### TASK TO COMPLETE
A stretch of the entries below is to be set down exactly, running from the line with "volume/cation 33.38 Å3 |" through the line with "0.273 angstrom |", both included, and no other line.
---*---
| compound | system | functional | remark | result |
|---|---|---|---|---|
| ZnO (wurtzite), Mg content 16.7% of cation sites | (0001) film at -2% biaxial strain, one quasi-random Zn40Mg8O48 cell, uniform polarization reversal through the layered hexagonal structure | r²SCAN+rVV10 | - | transition-state cell volume normalized per cation site 22.26 Å3; c/a ratio at the transition state 1.618; theoretical band gap (at the transition state) 1.7 eV |
| polar orthorhombic (Pca21) ZrO2 with La on 12.5% of the cation sites and compensating vacancies on 3.12% of the O sites | stress-free, one quasi-random Zr28La4O62 cell | r²SCAN+rVV10 | the polar phase is strongly distorted | volume/cation 35.21 Å3; mean polar off-site displacement of the anion sublattice from fluorite 0.178 angstrom |
| zinc blende GaN doped with 41.7% Y on the cation sites | stress-free, one quasi-random Ga28Y20N48 cell | r²SCAN+rVV10 | - | volume/cation 27.62 Å3 |
| Hf0.5Zr0.5O2 in the polar orthorhombic Pca2_1 structure with La replacing 3.12% and Ga replacing 3.12% of the cations, charge-balanced by vacancies on 1.56% of the O sites | stress-free, one quasi-random Hf15Zr15LaGaO63 cell, uniform polarization reversal with oxygen crossing the cation planes, through Pbcm | r²SCAN+rVV10 | - | transition-state cell volume normalized per cation site 32.91 Å3; theoretical band gap (at the transition state) 4.1 eV |
| wurtzite GaN with Be on 6.25% of the cation sites and compensating vacancies on 2.08% of the N sites | stress-free, one quasi-random Ga45Be3N47 cell | r²SCAN+rVV10 | - | volume/cation 22.35 Å3; lattice parameter ratio c/a 1.632; ū (cell-averaged internal parameter) 0.3766 |
| ZnO (wurtzite), Be content 8.33% of cation sites | (0001) film at +1% biaxial strain, one quasi-random Zn44Be4O48 cell | r²SCAN+rVV10 | - | volume/cation 22.63 Å3; lattice parameter ratio c/a 1.580; ū (cell-averaged internal parameter) 0.3846; mean in-plane stress (tensile positive) 2.3 GPa |
| AlN (wurtzite), Mg content 4.17% and Si content 4.17% of cation sites | stress-free, one quasi-random Al44Mg2Si2N48 cell | r²SCAN+rVV10 | - | volume/cation 20.79 Å3; lattice parameter ratio c/a 1.602; ū (cell-averaged internal parameter) 0.3816 |
| polar o-HfO2 co-doped with cation-site Al (6.25%) and anion-site F (3.12%) | stress-free, one quasi-random Hf30Al2O62F2 cell, uniform polarization reversal with the polar and spacer layers swapping roles | r²SCAN+rVV10 | - | transition-state cell volume normalized per cation site 34.65 Å3; theoretical band gap (at the transition state) 5.4 eV |
| antipolar orthorhombic Pbca Hf0.5Zr0.5O2 with cation fractions of 3.12% gadolinium and 3.12% tantalum | stress-free, one quasi-random Hf15Zr15GdTaO64 cell | r²SCAN+rVV10 | - | volume/cation 33.38 Å3 |
| polar orthorhombic ZrO2 (No. 29) with 3.12% of the anions replaced by N and 1.56% of the O sites vacant to balance charge | stress-free, Zr32O61N2 cell | r²SCAN+rVV10 | - | volume/cation 34.02 Å3; mean polar off-site displacement of the anion sublattice from fluorite 0.273 angstrom |
| polar o-HfO2 with 6.25% of the cations replaced by Ti | (111) film at -1% biaxial strain, one quasi-random Hf30Ti2O64 cell, uniform polarization reversal through the tetragonal structure | r²SCAN+rVV10 | the tetragonal structure is distorted | transition-state cell volume normalized per cation site 33.02 Å3; theoretical band gap (at the transition state) 3.7 eV |
| Si-doped antipolar orthorhombic Pbca Hf0.5Zr0.5O2 with 3.12% of the cation sites occupied by Si | stress-free, one quasi-random Zr16Hf15SiO64 cell | r²SCAN+rVV10 | - | volume/cation 33.08 Å3 |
---*---
### OUTPUT OF THE TASK
| antipolar orthorhombic Pbca Hf0.5Zr0.5O2 with cation fractions of 3.12% gadolinium and 3.12% tantalum | stress-free, one quasi-random Hf15Zr15GdTaO64 cell | r²SCAN+rVV10 | - | volume/cation 33.38 Å3 |
| polar orthorhombic ZrO2 (No. 29) with 3.12% of the anions replaced by N and 1.56% of the O sites vacant to balance charge | stress-free, Zr32O61N2 cell | r²SCAN+rVV10 | - | volume/cation 34.02 Å3; mean polar off-site displacement of the anion sublattice from fluorite 0.273 angstrom |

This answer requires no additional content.